WORK INSTRUCTION
Every line below from the one containing "Sn 9.152 3.161 9.682" through the one containing "Sn -3.647 18.98 9.656" must be transcribed exactly. Omit all lines outside that stretch.

SOURCE INFORMATION
S 12.847 7.367 8.517
S -3.635 10.506 8.508
S 11 10.53 8.453
S 14.662 10.498 8.489
S -0.01 10.552 8.49
S -1.84 13.703 8.46
S -1.754 7.342 8.587
S 16.529 7.326 8.574
Sn -7.384 18.874 9.466
Sn -0.044 0.166 9.671
Sn 5.566 3.227 9.725
Sn 19.92 2.807 9.757
Sn 3.687 6.364 9.782
Sn -5.497 15.813 9.846
Sn 12.767 15.813 9.756
Sn 9.142 15.853 9.812
Sn 7.221 18.887 9.76
Sn 7.278 0.011 9.857
Sn 10.926 -0.002 9.929
Sn 9.153 3.172 9.945
Sn 7.353 6.367 9.882
Sn 5.517 9.528 9.9
Sn 9.169 9.512 9.92
Sn 1.876 9.574 9.931
Sn -7.3 12.644 9.9
Sn -3.664 12.665 9.939
Sn -0.006 12.685 9.929
Sn 3.66 12.681 9.894
Sn 7.33 12.678 9.883
Sn 10.974 12.663 9.881
Sn -1.853 15.837 9.903
Sn 1.801 15.827 9.902
Sn 5.452 15.794 9.866
Sn 3.599 18.968 9.914
Sn 16.394 3.112 9.962
Sn 12.779 3.156 9.98
Sn 10.995 6.335 9.969
Sn 14.661 6.314 10.012
Sn -5.453 9.456 9.995
Sn -1.829 9.539 9.995
Sn 12.817 9.488 9.954
Sn -3.566 6.245 10.062
Sn 0.052 6.586 10.176
S 2.821 2.302 10.516
Ti 0.543 3.422 10.566
S -9.055 17.95 11.094
S -5.62 18.028 11.188
S 9.115 17.975 11.212
S 7.282 2.104 11.34
S 1.849 5.334 11.349
S 5.452 5.323 11.27
S 3.681 8.426 11.334
S -7.332 14.779 11.294
S 7.326 14.784 11.319
S 10.976 14.806 11.287
S 5.459 17.891 11.324
S 18.168 1.963 11.357
S 10.93 2.101 11.425
S 14.579 2.074 11.432
S 9.127 5.294 11.402
S 7.33 8.451 11.37
S 10.984 8.452 11.417
S -5.47 11.598 11.411
S 5.496 11.621 11.361
S 9.156 11.628 11.365
S 12.802 11.62 11.377
S -1.836 11.655 11.426
S 1.856 11.659 11.392
S -3.698 14.806 11.368
S -0.02 14.786 11.384
S 3.645 14.77 11.362
S -1.886 17.946 11.367
S 1.789 17.921 11.391
S -1.527 5.209 11.465
S 16.498 5.205 11.476
S 12.81 5.27 11.456
S -3.588 8.399 11.478
S 14.644 8.431 11.458
S 0.048 8.648 11.524

A slab (S71Sn36Ti, charge +1, net moment 1 μB), relaxed in r2SCAN+rVV10:
108
Lattice="21.931 0 0 -10.9655 18.9928 0 0 0 19" pbc="T T F"
S 2.081 0.609 7.465
S 4.076 4.496 7.833
Sn 2.333 2.863 8.117
S 19.791 0.924 8.161
S 5.51 1.087 8.246
S -7.26 16.706 8.229
S 0.286 4.058 8.321
S 7.472 4.274 8.31
S 9.14 1.067 8.433
S 5.516 7.442 8.386
S 9.199 7.411 8.443
S -5.456 13.654 8.431
S 5.466 13.688 8.443
S 9.15 13.71 8.431
S 12.794 13.665 8.405
S 7.237 16.788 8.382
S -3.65 16.867 8.392
S 10.944 16.943 8.367
S 16.324 1.05 8.452
S 12.745 1.064 8.493
S 11.011 4.229 8.487
S 14.628 4.224 8.533
S 18.292 4.206 8.534
S 1.756 7.41 8.482
S 12.846 7.371 8.521
S -3.638 10.506 8.517
S 10.997 10.534 8.472
S 14.659 10.501 8.501
S -0.009 10.551 8.503
S 3.659 10.563 8.45
S 7.338 10.56 8.455
S -1.836 13.703 8.469
S 1.809 13.713 8.465
S -0.022 16.885 8.462
S 3.607 16.868 8.455
S -1.756 7.343 8.599
S 16.526 7.33 8.582
Sn -7.38 18.886 9.48
Sn 5.577 3.227 9.568
Sn -0.056 0.168 9.75
Sn 19.916 2.814 9.809
Sn 3.663 6.386 9.787
Sn 7.357 6.363 9.838
Sn -5.495 15.807 9.84
Sn 12.771 15.819 9.786
Sn 7.218 18.892 9.802
Sn -3.665 18.985 9.839
Sn 9.159 3.171 9.906
Sn 5.512 9.532 9.913
Sn 9.167 9.51 9.931
Sn 1.867 9.584 9.949
Sn -7.301 12.644 9.914
Sn -3.664 12.665 9.946
Sn -0.006 12.687 9.946
Sn 3.662 12.685 9.926
Sn 7.329 12.681 9.917
Sn 10.974 12.665 9.909
Sn -1.846 15.831 9.909
Sn 1.807 15.826 9.928
Sn 5.455 15.795 9.905
Sn 9.143 15.856 9.856
Sn -0.027 18.986 9.939
Sn 3.603 18.968 9.941
Sn 16.389 3.115 9.984
Sn 12.779 3.156 9.987
Sn 10.998 6.336 9.959
Sn 14.657 6.316 10.021
Sn -5.457 9.459 10.006
Sn -1.834 9.543 10.006
Sn 12.816 9.491 9.967
Sn -3.579 6.251 10.068
Sn 0.044 6.592 10.189
S 2.967 2.331 10.491
Ti 0.564 3.416 10.588
S -9.032 17.961 11.125
S 7.162 2.15 11.244
S 5.413 5.177 11.165
S -5.606 18.05 11.167
S 1.862 5.335 11.348
S 3.683 8.414 11.347
S -7.322 14.789 11.306
S 10.981 14.811 11.32
S 9.122 17.986 11.264
S 18.163 1.972 11.395
S 10.898 2.104 11.422
S 9.098 5.277 11.368
S 7.306 8.409 11.364
S 10.969 8.439 11.421
S -5.47 11.6 11.421
S 5.495 11.61 11.388
S 9.148 11.612 11.389
S 12.802 11.62 11.396
S -1.838 11.657 11.438
S 1.856 11.654 11.416
S -3.695 14.819 11.369
S -0.024 14.791 11.402
S 3.645 14.771 11.396
S 7.328 14.785 11.36
S 1.785 17.925 11.413
S 5.458 17.895 11.361
S -1.891 17.956 11.37
S 14.565 2.079 11.451
S -1.505 5.198 11.478
S 16.493 5.21 11.49
S 12.792 5.266 11.458
S -3.587 8.396 11.49
S 14.639 8.43 11.468
S 0.054 8.649 11.535

A slab (S71Sn36Ti, charge +1, net moment 3 μB), relaxed in r2SCAN+rVV10:
108
Lattice="21.931 0 0 -10.9655 18.9928 0 0 0 19" pbc="T T F"
S 1.84 0.91 7.784
S 3.828 4.328 7.847
S -0.149 4.424 7.762
S 20.056 1.04 8.136
S 5.479 1.057 8.121
S 1.826 7.41 8.15
S -7.32 16.831 8.119
S 9.146 1.058 8.222
S 7.352 4.233 8.153
S -1.897 7.437 8.161
S 5.515 7.422 8.16
S 9.161 7.391 8.224
S 10.965 10.536 8.248
S 14.617 10.532 8.236
S -3.671 10.565 8.219
S -0.005 10.574 8.208
S 3.662 10.563 8.239
S -5.489 13.706 8.203
S -1.828 13.726 8.223
S 12.782 13.68 8.2
S 10.954 16.846 8.151
S -3.651 16.884 8.192
S 0.01 16.892 8.246
S 12.81 1.06 8.273
S 16.459 1.067 8.284
S 10.994 4.217 8.251
S 14.67 4.21 8.295
S 12.806 7.372 8.262
S 16.449 7.359 8.257
S 7.315 10.557 8.255
S 1.837 13.729 8.251
S 5.488 13.718 8.273
S 9.132 13.707 8.25
S 3.663 16.892 8.273
S 7.307 16.878 8.26
S 18.404 4.152 8.362
Sn 1.789 3.24 8.552
Sn 5.502 3.172 9.522
Sn -0.074 6.367 9.527
Sn 3.667 6.368 9.531
Sn -7.316 18.941 9.506
Sn 10.94 18.991 9.478
Sn 7.325 6.338 9.637
Sn -5.479 15.814 9.643
Sn 12.78 15.793 9.616
Sn 10.976 0.001 9.717
Sn 18.29 0.009 9.716
Sn 9.152 3.161 9.682
Sn 12.822 3.162 9.74
Sn 10.977 6.325 9.714
Sn 14.634 6.319 9.744
Sn 18.279 6.318 9.719
Sn -5.481 9.491 9.703
Sn -1.84 9.518 9.674
Sn 1.815 9.523 9.674
Sn 5.482 9.507 9.7
Sn 9.141 9.491 9.714
Sn 12.796 9.484 9.718
Sn 10.961 12.646 9.704
Sn 14.62 12.649 9.682
Sn -3.659 12.665 9.685
Sn -0.002 12.674 9.695
Sn 3.654 12.672 9.727
Sn 7.311 12.661 9.736
Sn -1.824 15.829 9.688
Sn 1.833 15.835 9.727
Sn 5.484 15.831 9.741
Sn 9.131 15.822 9.7
Sn -3.647 18.98 9.656
Sn 14.637 0.003 9.751
Sn -1.628 3.077 9.829
Sn 16.512 3.16 9.779
S 3.423 2.111 10.87
S 1.717 5.071 10.882
S 5.381 5.221 11.012
S -9.151 18.02 11.008
S 7.218 2.119 11.087
S 9.091 5.263 11.145
S 0.014 8.416 11.087
S 3.626 8.368 11.11
S -7.328 14.807 11.112
S -3.672 14.788 11.14
S 10.985 14.793 11.141
S -5.535 17.963 11.064
S 9.215 17.982 11.122
S 10.94 2.11 11.18
S 14.638 2.108 11.22
S 18.335 2.067 11.232
Ti 1.154 2.771 11.238
S 12.785 5.271 11.202
S 16.474 5.283 11.222
S -1.757 5.388 11.151
S 7.284 8.401 11.151
S 10.955 8.43 11.183
S 14.626 8.446 11.188
S -3.647 8.46 11.158
S -5.488 11.624 11.158
S -1.829 11.613 11.154
S 1.822 11.6 11.169
S 5.473 11.586 11.193
S 9.14 11.596 11.188
S 12.796 11.613 11.167
S -0.011 14.776 11.172
S 3.655 14.77 11.201
S 7.329 14.777 11.199
S -1.854 17.946 11.155
S 1.823 17.939 11.199
S 5.509 17.934 11.202

A slab (S71Sn36Ti, charge +2, net moment 2 μB), relaxed in HSE06:
108
Lattice="21.9573 0 0 -10.9787 19.0156 0 0 0 19" pbc="T T F"
S 2.078 0.577 7.564
S 4.022 4.445 7.814
S 5.566 1.041 8.175
Sn 2.362 2.791 8.219
S 7.477 4.272 8.199
S 16.355 7.48 8.249
S -7.261 16.707 8.235
S 9.191 1.046 8.325
S 19.965 1.059 8.259
S 11.013 4.239 8.349
S 18.223 4.307 8.25
S 5.492 7.436 8.32
S 9.174 7.442 8.325
S 12.783 7.424 8.348
S -3.62 16.848 8.325
S 12.798 1.054 8.384
S 16.403 1.052 8.37
S 14.61 4.244 8.355
S -3.622 10.501 8.422
S 3.64 10.557 8.414
S 7.326 10.602 8.385
S 10.972 10.603 8.381
S 14.622 10.593 8.372
S -5.45 13.664 8.373
S -1.808 13.682 8.411
S 1.825 13.699 8.424
S 5.486 13.734 8.41
S 9.165 13.795 8.425
S 12.785 13.751 8.388
S 0.017 16.875 8.385
S 3.651 16.882 8.4
S 7.315 16.886 8.399
S 0.284 3.969 8.511
S 1.762 7.363 8.454
S -0.005 10.499 8.468
S 10.974 17.093 8.52
S -1.743 7.215 8.557
Sn 5.634 3.194 9.482
Sn -7.298 18.867 9.481
Sn 19.849 3.072 9.574
Sn 18.086 6.451 9.605
Sn 7.361 6.367 9.723
Sn -3.616 18.983 9.732
Sn 16.357 3.138 9.803
Sn 9.183 3.166 9.769
Sn 12.774 3.164 9.832
Sn 3.697 6.377 9.766
Sn 10.967 6.357 9.804
Sn 14.564 6.357 9.794
Sn 5.511 9.545 9.831
Sn 9.153 9.538 9.823
Sn 12.783 9.539 9.822
Sn 16.429 9.561 9.829
Sn -7.323 12.694 9.836
Sn -9.143 15.846 9.829
Sn -5.456 15.803 9.788
Sn -1.813 15.827 9.827
Sn 0.002 18.996 9.824
Sn 3.625 18.993 9.84
Sn 7.273 18.978 9.809
Sn -1.832 9.51 9.938
Sn 1.855 9.532 9.912
Sn -3.648 12.665 9.861
Sn 0.006 12.669 9.893
Sn 3.669 12.685 9.872
Sn 7.332 12.714 9.859
Sn 10.973 12.706 9.863
Sn 1.83 15.83 9.858
Sn 5.482 15.84 9.863
Sn 9.164 15.901 9.901
Sn 0.03 0.161 10.054
Sn 0.102 6.385 10.102
S 3.257 2.231 10.542
Ti 0.9 3.178 10.832
S 7.238 2.133 11.125
S 5.486 5.163 11.066
S -5.512 18.031 11.109
S 18.24 2.126 11.229
S 9.126 5.281 11.218
S 16.528 5.296 11.19
S 7.316 8.417 11.244
S -8.918 17.944 11.198
S 10.941 2.116 11.273
S 14.596 2.131 11.297
S -1.234 4.567 11.323
S 1.979 5.331 11.338
S 12.801 5.293 11.272
S -3.691 8.357 11.26
S 3.699 8.421 11.284
S 14.637 8.44 11.254
S 10.972 8.453 11.268
S -5.486 11.606 11.305
S 1.838 11.616 11.349
S 5.501 11.622 11.308
S 9.148 11.627 11.302
S 12.814 11.627 11.292
S -7.283 14.782 11.266
S -3.655 14.801 11.284
S -0.006 14.79 11.317
S 3.655 14.79 11.321
S 7.32 14.814 11.321
S 11.004 14.824 11.32
S -1.844 17.967 11.256
S 1.812 17.961 11.301
S 5.465 17.974 11.294
S 9.09 18.024 11.344
S -0.02 8.484 11.436
S -1.844 11.616 11.351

RESPONSE FOR THIS EXERCISE
Sn 9.152 3.161 9.682
Sn 12.822 3.162 9.74
Sn 10.977 6.325 9.714
Sn 14.634 6.319 9.744
Sn 18.279 6.318 9.719
Sn -5.481 9.491 9.703
Sn -1.84 9.518 9.674
Sn 1.815 9.523 9.674
Sn 5.482 9.507 9.7
Sn 9.141 9.491 9.714
Sn 12.796 9.484 9.718
Sn 10.961 12.646 9.704
Sn 14.62 12.649 9.682
Sn -3.659 12.665 9.685
Sn -0.002 12.674 9.695
Sn 3.654 12.672 9.727
Sn 7.311 12.661 9.736
Sn -1.824 15.829 9.688
Sn 1.833 15.835 9.727
Sn 5.484 15.831 9.741
Sn 9.131 15.822 9.7
Sn -3.647 18.98 9.656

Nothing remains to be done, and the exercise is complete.